When a line in the data below includes "energy", pick it out and copy it.

_INFORMATION SUPPLIED_

####

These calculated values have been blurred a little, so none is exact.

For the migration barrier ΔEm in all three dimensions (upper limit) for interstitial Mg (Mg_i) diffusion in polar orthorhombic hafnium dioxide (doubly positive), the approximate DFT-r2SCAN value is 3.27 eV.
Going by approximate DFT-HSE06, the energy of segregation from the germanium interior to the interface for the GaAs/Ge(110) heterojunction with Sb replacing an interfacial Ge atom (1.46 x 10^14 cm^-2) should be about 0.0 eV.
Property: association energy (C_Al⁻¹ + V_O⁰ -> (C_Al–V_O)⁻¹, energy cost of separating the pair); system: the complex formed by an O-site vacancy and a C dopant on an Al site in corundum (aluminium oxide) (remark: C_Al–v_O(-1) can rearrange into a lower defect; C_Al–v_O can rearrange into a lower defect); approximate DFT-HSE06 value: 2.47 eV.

####

_RESPONSE TO THE EXERCISE_
Going by approximate DFT-HSE06, the energy of segregation from the germanium interior to the interface for the GaAs/Ge(110) heterojunction with Sb replacing an interfacial Ge atom (1.46 x 10^14 cm^-2) should be about 0.0 eV.
Property: association energy (C_Al⁻¹ + V_O⁰ -> (C_Al–V_O)⁻¹, energy cost of separating the pair); system: the complex formed by an O-site vacancy and a C dopant on an Al site in corundum (aluminium oxide) (remark: C_Al–v_O(-1) can rearrange into a lower defect; C_Al–v_O can rearrange into a lower defect); approximate DFT-HSE06 value: 2.47 eV.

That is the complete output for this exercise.